• _PROBLEM DETAILS_
Write down each entry precisely as given.

• _SOURCE INFORMATION_
■ ■ ■ ■ ■ ■ ■
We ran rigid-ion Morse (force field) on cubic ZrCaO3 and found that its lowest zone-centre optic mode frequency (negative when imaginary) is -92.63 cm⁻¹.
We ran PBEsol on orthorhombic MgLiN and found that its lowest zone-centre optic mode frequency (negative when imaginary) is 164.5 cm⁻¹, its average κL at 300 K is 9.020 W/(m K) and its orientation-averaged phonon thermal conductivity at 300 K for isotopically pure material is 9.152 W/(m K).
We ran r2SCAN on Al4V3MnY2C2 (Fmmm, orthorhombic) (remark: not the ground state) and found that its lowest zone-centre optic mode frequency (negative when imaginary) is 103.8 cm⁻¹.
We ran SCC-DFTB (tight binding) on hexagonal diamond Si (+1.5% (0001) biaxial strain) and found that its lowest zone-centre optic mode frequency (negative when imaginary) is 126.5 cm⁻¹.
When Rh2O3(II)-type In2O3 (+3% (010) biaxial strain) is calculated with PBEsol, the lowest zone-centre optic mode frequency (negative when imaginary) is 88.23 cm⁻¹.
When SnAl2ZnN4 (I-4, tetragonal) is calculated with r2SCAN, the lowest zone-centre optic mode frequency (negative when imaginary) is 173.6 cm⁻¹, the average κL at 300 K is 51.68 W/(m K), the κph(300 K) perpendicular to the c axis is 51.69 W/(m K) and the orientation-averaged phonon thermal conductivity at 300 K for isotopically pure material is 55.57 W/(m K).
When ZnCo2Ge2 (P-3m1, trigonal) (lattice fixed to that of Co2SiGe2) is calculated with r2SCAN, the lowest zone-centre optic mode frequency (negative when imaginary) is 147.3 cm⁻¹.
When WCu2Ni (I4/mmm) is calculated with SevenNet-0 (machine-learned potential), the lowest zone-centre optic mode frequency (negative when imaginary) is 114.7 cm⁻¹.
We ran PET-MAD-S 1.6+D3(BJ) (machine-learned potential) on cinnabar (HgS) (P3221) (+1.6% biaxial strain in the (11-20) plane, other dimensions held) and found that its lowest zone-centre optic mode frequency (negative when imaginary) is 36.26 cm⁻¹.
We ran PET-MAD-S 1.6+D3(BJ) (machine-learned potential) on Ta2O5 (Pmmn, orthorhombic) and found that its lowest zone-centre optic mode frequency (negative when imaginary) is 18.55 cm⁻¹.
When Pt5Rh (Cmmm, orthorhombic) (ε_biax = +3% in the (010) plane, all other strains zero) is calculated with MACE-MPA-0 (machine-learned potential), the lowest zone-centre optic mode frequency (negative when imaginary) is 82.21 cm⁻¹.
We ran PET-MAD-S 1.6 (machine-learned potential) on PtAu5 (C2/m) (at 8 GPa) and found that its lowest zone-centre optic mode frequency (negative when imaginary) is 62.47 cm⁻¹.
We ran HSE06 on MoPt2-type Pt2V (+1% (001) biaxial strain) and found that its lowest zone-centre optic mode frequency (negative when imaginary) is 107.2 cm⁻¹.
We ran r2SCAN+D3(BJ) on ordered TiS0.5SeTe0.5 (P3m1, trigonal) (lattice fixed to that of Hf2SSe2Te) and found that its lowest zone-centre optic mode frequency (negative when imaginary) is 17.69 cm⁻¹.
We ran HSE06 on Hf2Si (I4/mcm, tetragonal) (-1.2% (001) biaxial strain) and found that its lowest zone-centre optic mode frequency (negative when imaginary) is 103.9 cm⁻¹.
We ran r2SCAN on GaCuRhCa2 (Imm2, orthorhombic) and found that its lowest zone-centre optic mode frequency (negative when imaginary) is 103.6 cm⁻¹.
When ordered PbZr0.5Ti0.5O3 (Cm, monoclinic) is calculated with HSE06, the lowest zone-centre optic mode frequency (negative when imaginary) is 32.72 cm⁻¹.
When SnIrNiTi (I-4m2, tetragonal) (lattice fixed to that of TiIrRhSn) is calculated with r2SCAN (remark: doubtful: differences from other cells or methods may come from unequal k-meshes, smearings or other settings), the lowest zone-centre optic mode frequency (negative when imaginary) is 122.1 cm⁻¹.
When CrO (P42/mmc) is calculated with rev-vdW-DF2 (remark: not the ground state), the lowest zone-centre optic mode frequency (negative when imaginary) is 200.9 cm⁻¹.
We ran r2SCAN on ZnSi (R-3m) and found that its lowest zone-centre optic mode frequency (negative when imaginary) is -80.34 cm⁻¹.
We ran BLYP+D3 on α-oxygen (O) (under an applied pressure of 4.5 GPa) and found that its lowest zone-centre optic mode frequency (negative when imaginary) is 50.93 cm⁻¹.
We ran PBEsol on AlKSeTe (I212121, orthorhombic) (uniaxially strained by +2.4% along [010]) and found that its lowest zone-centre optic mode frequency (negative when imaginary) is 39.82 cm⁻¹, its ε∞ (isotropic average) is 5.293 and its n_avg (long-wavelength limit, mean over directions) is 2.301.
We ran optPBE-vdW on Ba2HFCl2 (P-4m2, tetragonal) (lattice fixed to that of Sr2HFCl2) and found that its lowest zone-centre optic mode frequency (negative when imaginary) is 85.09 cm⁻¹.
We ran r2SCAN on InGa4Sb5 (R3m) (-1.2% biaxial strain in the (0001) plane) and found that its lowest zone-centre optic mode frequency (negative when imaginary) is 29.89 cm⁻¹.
■ ■ ■ ■ ■ ■ ■
• _EXPECTED ANSWER_
We ran rigid-ion Morse (force field) on cubic ZrCaO3 and found that its lowest zone-centre optic mode frequency (negative when imaginary) is -92.63 cm⁻¹.
We ran PBEsol on orthorhombic MgLiN and found that its lowest zone-centre optic mode frequency (negative when imaginary) is 164.5 cm⁻¹, its average κL at 300 K is 9.020 W/(m K) and its orientation-averaged phonon thermal conductivity at 300 K for isotopically pure material is 9.152 W/(m K).
We ran r2SCAN on Al4V3MnY2C2 (Fmmm, orthorhombic) (remark: not the ground state) and found that its lowest zone-centre optic mode frequency (negative when imaginary) is 103.8 cm⁻¹.
We ran SCC-DFTB (tight binding) on hexagonal diamond Si (+1.5% (0001) biaxial strain) and found that its lowest zone-centre optic mode frequency (negative when imaginary) is 126.5 cm⁻¹.
When Rh2O3(II)-type In2O3 (+3% (010) biaxial strain) is calculated with PBEsol, the lowest zone-centre optic mode frequency (negative when imaginary) is 88.23 cm⁻¹.
When SnAl2ZnN4 (I-4, tetragonal) is calculated with r2SCAN, the lowest zone-centre optic mode frequency (negative when imaginary) is 173.6 cm⁻¹, the average κL at 300 K is 51.68 W/(m K), the κph(300 K) perpendicular to the c axis is 51.69 W/(m K) and the orientation-averaged phonon thermal conductivity at 300 K for isotopically pure material is 55.57 W/(m K).
When ZnCo2Ge2 (P-3m1, trigonal) (lattice fixed to that of Co2SiGe2) is calculated with r2SCAN, the lowest zone-centre optic mode frequency (negative when imaginary) is 147.3 cm⁻¹.
When WCu2Ni (I4/mmm) is calculated with SevenNet-0 (machine-learned potential), the lowest zone-centre optic mode frequency (negative when imaginary) is 114.7 cm⁻¹.
We ran PET-MAD-S 1.6+D3(BJ) (machine-learned potential) on cinnabar (HgS) (P3221) (+1.6% biaxial strain in the (11-20) plane, other dimensions held) and found that its lowest zone-centre optic mode frequency (negative when imaginary) is 36.26 cm⁻¹.
We ran PET-MAD-S 1.6+D3(BJ) (machine-learned potential) on Ta2O5 (Pmmn, orthorhombic) and found that its lowest zone-centre optic mode frequency (negative when imaginary) is 18.55 cm⁻¹.
When Pt5Rh (Cmmm, orthorhombic) (ε_biax = +3% in the (010) plane, all other strains zero) is calculated with MACE-MPA-0 (machine-learned potential), the lowest zone-centre optic mode frequency (negative when imaginary) is 82.21 cm⁻¹.
We ran PET-MAD-S 1.6 (machine-learned potential) on PtAu5 (C2/m) (at 8 GPa) and found that its lowest zone-centre optic mode frequency (negative when imaginary) is 62.47 cm⁻¹.
We ran HSE06 on MoPt2-type Pt2V (+1% (001) biaxial strain) and found that its lowest zone-centre optic mode frequency (negative when imaginary) is 107.2 cm⁻¹.
We ran r2SCAN+D3(BJ) on ordered TiS0.5SeTe0.5 (P3m1, trigonal) (lattice fixed to that of Hf2SSe2Te) and found that its lowest zone-centre optic mode frequency (negative when imaginary) is 17.69 cm⁻¹.
We ran HSE06 on Hf2Si (I4/mcm, tetragonal) (-1.2% (001) biaxial strain) and found that its lowest zone-centre optic mode frequency (negative when imaginary) is 103.9 cm⁻¹.
We ran r2SCAN on GaCuRhCa2 (Imm2, orthorhombic) and found that its lowest zone-centre optic mode frequency (negative when imaginary) is 103.6 cm⁻¹.
When ordered PbZr0.5Ti0.5O3 (Cm, monoclinic) is calculated with HSE06, the lowest zone-centre optic mode frequency (negative when imaginary) is 32.72 cm⁻¹.
When SnIrNiTi (I-4m2, tetragonal) (lattice fixed to that of TiIrRhSn) is calculated with r2SCAN (remark: doubtful: differences from other cells or methods may come from unequal k-meshes, smearings or other settings), the lowest zone-centre optic mode frequency (negative when imaginary) is 122.1 cm⁻¹.
When CrO (P42/mmc) is calculated with rev-vdW-DF2 (remark: not the ground state), the lowest zone-centre optic mode frequency (negative when imaginary) is 200.9 cm⁻¹.
We ran r2SCAN on ZnSi (R-3m) and found that its lowest zone-centre optic mode frequency (negative when imaginary) is -80.34 cm⁻¹.
We ran BLYP+D3 on α-oxygen (O) (under an applied pressure of 4.5 GPa) and found that its lowest zone-centre optic mode frequency (negative when imaginary) is 50.93 cm⁻¹.
We ran PBEsol on AlKSeTe (I212121, orthorhombic) (uniaxially strained by +2.4% along [010]) and found that its lowest zone-centre optic mode frequency (negative when imaginary) is 39.82 cm⁻¹, its ε∞ (isotropic average) is 5.293 and its n_avg (long-wavelength limit, mean over directions) is 2.301.
We ran optPBE-vdW on Ba2HFCl2 (P-4m2, tetragonal) (lattice fixed to that of Sr2HFCl2) and found that its lowest zone-centre optic mode frequency (negative when imaginary) is 85.09 cm⁻¹.
We ran r2SCAN on InGa4Sb5 (R3m) (-1.2% biaxial strain in the (0001) plane) and found that its lowest zone-centre optic mode frequency (negative when imaginary) is 29.89 cm⁻¹.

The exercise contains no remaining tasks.